§ Problem to work on: Copy each line of the records that holds the string "product".
•••••
Simulation summary

## methyl-terminated amorphous SiO2 with residual OH (2.8 Si-CH3 and 1.4 OH per nm²), a model of SiOCH, reaction O-H* + Ru(EtCp)2 → O-Ru(EtCp)* + EtCpH (Ru(EtCp)2 = bis(ethylcyclopentadienyl)ruthenium) at a full inhibitor layer of hexamethyldisilazane (bound by SiMe3(NHSiMe3) + H* → SiC3H9* + SiC3H11N; 0.7 per nm²), 1.45 nm² slab cell, gas phase at 10 Pa
transition-state theory on r2SCAN+rVV10 results
remark: not checked against measurements; one patch of a glass that a learned potential made; the slab may have a lower form; with estimated vibrations
activation energy of the reaction from the adsorbed state, from the local Arrhenius slope at 250 °C: 2.34 eV
log₁₀ of the Arrhenius prefactor for the surface reaction starting from the adsorbed state, in s⁻¹, at 250 °C: 13.2
base-10 logarithm of the unimolecular rate constant from the adsorbed state in s⁻¹ at 250 °C: -9.3
log10(k_rev/s⁻¹) at 250 °C: 7.1
activation energy from the local Arrhenius slope for gaseous product desorption at 250 °C: 1.49 eV
log10 of the pre-exponential factor for product desorption in s⁻¹ at 250 °C: 19.2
•••••
§ Result of this task:
activation energy from the local Arrhenius slope for gaseous product desorption at 250 °C: 1.49 eV
log10 of the pre-exponential factor for product desorption in s⁻¹ at 250 °C: 19.2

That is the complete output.